* Exercise
Word for word, transcribe the material below from its first line to the line with "Ba₂NaAg₃Te₈O₂₀ = 3.3, 230, 0.89", both included.

Top of Excerpted data

The (101) surface plane of GaHf$_{6}$Bi [No. 121] was studied in ML-r²SCAN, where its surface energy equals 1.56 J/m². a-GaAlYO$_{x}$N$_{y}$ (Ga:Al:Y = 50:33:17, O:N = 68:32) was studied in ML-HSE06 (remark: a learned potential made the glass), where its estimated gap with tail states equals 3.55 eV. Within ML-r²SCAN, Cr$_{3}$PSeN$_{4}$ [No. 140] is found to have an estimated band gap of 0.00 eV. Within ML-r²SCAN, a-Si$_{0.67}$Sc$_{0.17}$Mg$_{0.16}$O$_{1.755}$ (remark: a learned potential made the glass) is found to have a formation energy of -3.03 eV/atom.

# A fitted model's guesses for materials that may not exist

Calculations on the crystalline Sn₃NbN₄/a-HfO₂ interface with ML-r2SCAN (remark: a learned potential made the glass) yield a W_sep (unrelaxed) of 1.17 J m-2. With ML-r2SCAN, we obtain for Ge₃O₂₃Sm₆Y₄ (P1) an electron band mass of 4.0 m₀. With ML-r2SCAN+rVV10, we obtain for tetragonal Ba₂ZrO₄(110) with a zinc-blende ZnTe(110) overlayer, coincidence cell 3 (remark: this method failed a lab check) a work of interfacial separation of 0.80 J m-2. Calculations on the Sn_Zr + Zr_Sn antisite pair in C₅Sn₃Zr₃ (P6₃/mmc) (charge: 0) with ML-r2SCAN yield a site-exchange energy for two neighboring atoms of 3.74 eV. Calculations on the (110) surface of InGaO3 (C2/c) with ML-r2SCAN yield a valence band maximum below the vacuum level of 6.87 eV. Calculations on Ni₇PdSr₂ (P4̄m2) with ML-r2SCAN yield a ΔHf of 0.01 eV/atom. With ML-HSE06, we obtain for Cu3HgZn2GaSnTe8 (P-4) a ΔHf of -0.36 eV/atom. With ML-r2SCAN+rVV10, we obtain for the F₄LaLi (100) surface (Cmc2₁) a valence band maximum below the vacuum level of 8.19 eV.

Estimates, from a fitted model

For each compound: ML-estimated fundamental band gap [eV]; ML-estimated Debye temperature [K]; ML-estimated thermal conductivity κ [W/(m K)]
Ca₂SiSe₃.₉₂S₀.₀₈ = 2.7, 250, 1.28
TiH₀.₄₅F₂.₅₅ [R3̄c, #167] = 2.2, 380, 2.35
P₀.₀₂₆Ge₀.₉₆₆Sn₀.₀₀₇₆Rh₀.₀₀₀₄ = 0.69, 340, 9.0
chalcopyrite-type BeSiP₂ = 2.0, 660, 61
KSmGe₀.₉Si₀.₁Se₄ = 2.2, 180, 0.87
InI0.9Cl2.1 = 3.5, 140, 0.92
Ag0.15Ca1.85CrO5 [C2/m] = 1.9, 400, 2.59
Ba₂NaAg₃Te₈O₂₀ = 3.3, 230, 0.89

Output of a DFT surrogate for possibly hypothetical materials (not simulated directly):

ML-r2SCAN predicts that the (210) surface plane of trippkeite copper(II) metaarsenite (from the bulk band edges) has an ionization energy of 6.11 eV.
ML-HSE06 gives the (11-2) surface of Ba4Sr6Be5W5O30 (P21/c) (from the bulk band edges) an ionization energy of 7.03 eV.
1. La2ScTiSe6 [P21/c]: ML-r2SCAN shifted to the HSE06 gap direct optical absorption onset E_onset at 10 μm⁻¹ 2.11 eV
2. monoclinic BeSiPbS₄O₁₆ [Cm]: ML-r2SCAN shifted to the HSE06 gap direct optical absorption onset E_onset at 10 μm⁻¹ 7.06 eV
3. monoclinic Na₄SrTeO₆ [C2]: ML-r2SCAN shifted to the HSE06 gap direct optical absorption onset E_onset at 10 μm⁻¹ 5.34 eV
4. monoclinic Sr₆Sc₂Al₂Bi₂O₁₅ [P2₁/c]: ML-r2SCAN shifted to the HSE06 gap direct optical absorption onset E_onset at 10 μm⁻¹ 4.48 eV
5. orthorhombic NbI₂Cl₂ [Immm]: ML-r2SCAN+rVV10 shifted to the HSE06 gap direct optical absorption onset E_onset at 10 μm⁻¹ 2.54 eV
6. Na2SrO4(O2) [Immm]: ML-r2SCAN shifted to the HSE06 gap direct optical absorption onset E_onset at 10 μm⁻¹ 5.46 eV
7. Rb2Sr(TeO3)2 [R-3m]: ML-r2SCAN shifted to the HSE06 gap direct optical absorption onset E_onset at 10 μm⁻¹ 5.03 eV
8. hexagonal Li₈GeO₆ [P6₃cm]: ML-r2SCAN shifted to the HSE06 gap direct optical absorption onset E_onset at 10 μm⁻¹ 6.52 eV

| formula | theory | remark | ideal work of separation with unrelaxed surfaces [J/m^2] |
|---|---|---|---|
| crystalline W3ScN4 on amorphous HfO2 with 7 O/nm² between them | ML-r²SCAN | a learned potential made the glass | 4.23 |
| crystalline Zr<sub>3</sub>WN<sub>4</sub> deposited on amorphous hafnium oxide, with 4.5 interfacial O atoms per nm² | ML-r²SCAN | a learned potential made the glass | 5.02 |
| Rh3Os on amorphous HfO2 | ML-r²SCAN | a learned potential made the glass | 1.75 |
| Be<sub>3</sub>Co deposited on amorphous zirconia | ML-r²SCAN | a learned potential made the glass | 3.37 |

Bottom of Excerpted data

* Reply
The (101) surface plane of GaHf$_{6}$Bi [No. 121] was studied in ML-r²SCAN, where its surface energy equals 1.56 J/m². a-GaAlYO$_{x}$N$_{y}$ (Ga:Al:Y = 50:33:17, O:N = 68:32) was studied in ML-HSE06 (remark: a learned potential made the glass), where its estimated gap with tail states equals 3.55 eV. Within ML-r²SCAN, Cr$_{3}$PSeN$_{4}$ [No. 140] is found to have an estimated band gap of 0.00 eV. Within ML-r²SCAN, a-Si$_{0.67}$Sc$_{0.17}$Mg$_{0.16}$O$_{1.755}$ (remark: a learned potential made the glass) is found to have a formation energy of -3.03 eV/atom.

# A fitted model's guesses for materials that may not exist

Calculations on the crystalline Sn₃NbN₄/a-HfO₂ interface with ML-r2SCAN (remark: a learned potential made the glass) yield a W_sep (unrelaxed) of 1.17 J m-2. With ML-r2SCAN, we obtain for Ge₃O₂₃Sm₆Y₄ (P1) an electron band mass of 4.0 m₀. With ML-r2SCAN+rVV10, we obtain for tetragonal Ba₂ZrO₄(110) with a zinc-blende ZnTe(110) overlayer, coincidence cell 3 (remark: this method failed a lab check) a work of interfacial separation of 0.80 J m-2. Calculations on the Sn_Zr + Zr_Sn antisite pair in C₅Sn₃Zr₃ (P6₃/mmc) (charge: 0) with ML-r2SCAN yield a site-exchange energy for two neighboring atoms of 3.74 eV. Calculations on the (110) surface of InGaO3 (C2/c) with ML-r2SCAN yield a valence band maximum below the vacuum level of 6.87 eV. Calculations on Ni₇PdSr₂ (P4̄m2) with ML-r2SCAN yield a ΔHf of 0.01 eV/atom. With ML-HSE06, we obtain for Cu3HgZn2GaSnTe8 (P-4) a ΔHf of -0.36 eV/atom. With ML-r2SCAN+rVV10, we obtain for the F₄LaLi (100) surface (Cmc2₁) a valence band maximum below the vacuum level of 8.19 eV.

Estimates, from a fitted model

For each compound: ML-estimated fundamental band gap [eV]; ML-estimated Debye temperature [K]; ML-estimated thermal conductivity κ [W/(m K)]
Ca₂SiSe₃.₉₂S₀.₀₈ = 2.7, 250, 1.28
TiH₀.₄₅F₂.₅₅ [R3̄c, #167] = 2.2, 380, 2.35
P₀.₀₂₆Ge₀.₉₆₆Sn₀.₀₀₇₆Rh₀.₀₀₀₄ = 0.69, 340, 9.0
chalcopyrite-type BeSiP₂ = 2.0, 660, 61
KSmGe₀.₉Si₀.₁Se₄ = 2.2, 180, 0.87
InI0.9Cl2.1 = 3.5, 140, 0.92
Ag0.15Ca1.85CrO5 [C2/m] = 1.9, 400, 2.59
Ba₂NaAg₃Te₈O₂₀ = 3.3, 230, 0.89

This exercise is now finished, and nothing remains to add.